Problem to work on:
From the first line of the data below through the line holding "InGaZnO$_4$ in a", write out each line exactly as it stands.

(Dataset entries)
Simulation summary

fluorinated monoclinic HfO2(-111), with 18.3 F per nm², reaction Hf(NH2)2* + 2 F* → Hf vacancy + HfF2(NH2)2(g) at a top Hf atom (originally bonded to already come out onto the surface, 6.3 Å from its site, and has 6 F), in a rebuilt form of the surface, 1.31 nm² cell by r2SCAN+rVV10 (remark: not checked against measurements; the surface has many rebuilt forms, and lower ones may exist; the surface is metastable, as it has a lower form) -> energy cost of releasing the etch product from the surface into the gas phase 3.63 eV
InGaZnO$_4$ in a low-density amorphous state at 4.75 g/cm³, In atom (neighbours O at 2.04, 2.13, 2.18, 2.29 and 2.34 Å; H at 1.97 Å; nearest metal Ga at 3.04 Å; 1.97 Å from the defect) at an O vacancy holding one H (charge 0; as H on metal; the missing O was bonded to 2 In and 1 Zn; nearest metals Zn at 1.7 Å, In at 2.3 Å, In at 2.4 Å, Ga at 3.2 Å and Ga at 3.7 Å) by LAK on r2SCAN geometries (remark: a learned potential made the glass; this form is never the stable one in HSE06) -> atomic s spin population ρ$_s$ in the PAW sphere 0.010 electrons, on-site p spin magnetisation within the PAW radius 0.012 electrons, on-site d spin population (PAW sphere) 0.005 electrons
α-cristobalite SiO$_2$(101) slab terminated by 4.9 single Si–OH groups per nm² of surface, etch step (*O)2SiF2 + H2O(g) + H2O(g) → (*O)SiF2(OH) + *OH + H2O(g) (H2O breaking the Si-O back bond, with a second H2O as the proton's relay; once the site has reacted with 1 HF), periodic slab with a lateral area of 1.63 nm² by r2SCAN+rVV10 -> E$_{HOMO}$ (slab, before reaction, vs. vacuum) -8.20 eV, E$_{LUMO}$ − E$_{vac}$ of the slab before reaction -1.59 eV, highest occupied energy level of the slab relative to vacuum after the reaction step and removal of any gaseous product -8.04 eV, lowest unoccupied energy level of the slab relative to vacuum after the reaction step and removal of any gaseous product -1.46 eV
borophosphosilicate glass with three B and two P to 14 Si (modelled as Si28B6P4O75), reaction B-O + H2O → B-OH + H-O of one molecule with one B-O bond, at one 1.38 Å bond picked as typical, with the attacked B bonded to 3 O, and the leaving O to 1 B and 1 P at an angle of 142° to the bond by PBE0-D3(BJ) on r2SCAN+rVV10 geometries (remark: the same calculation in r2SCAN+rVV10 missed its lab check on reaction energies; the glass is a bond-switching model) -> reaction energy relative to the gas-phase molecule and the pristine glass (negative = exothermic) -0.27 eV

Solution to the exercise:
Simulation summary

fluorinated monoclinic HfO2(-111), with 18.3 F per nm², reaction Hf(NH2)2* + 2 F* → Hf vacancy + HfF2(NH2)2(g) at a top Hf atom (originally bonded to already come out onto the surface, 6.3 Å from its site, and has 6 F), in a rebuilt form of the surface, 1.31 nm² cell by r2SCAN+rVV10 (remark: not checked against measurements; the surface has many rebuilt forms, and lower ones may exist; the surface is metastable, as it has a lower form) -> energy cost of releasing the etch product from the surface into the gas phase 3.63 eV
InGaZnO$_4$ in a low-density amorphous state at 4.75 g/cm³, In atom (neighbours O at 2.04, 2.13, 2.18, 2.29 and 2.34 Å; H at 1.97 Å; nearest metal Ga at 3.04 Å; 1.97 Å from the defect) at an O vacancy holding one H (charge 0; as H on metal; the missing O was bonded to 2 In and 1 Zn; nearest metals Zn at 1.7 Å, In at 2.3 Å, In at 2.4 Å, Ga at 3.2 Å and Ga at 3.7 Å) by LAK on r2SCAN geometries (remark: a learned potential made the glass; this form is never the stable one in HSE06) -> atomic s spin population ρ$_s$ in the PAW sphere 0.010 electrons, on-site p spin magnetisation within the PAW radius 0.012 electrons, on-site d spin population (PAW sphere) 0.005 electrons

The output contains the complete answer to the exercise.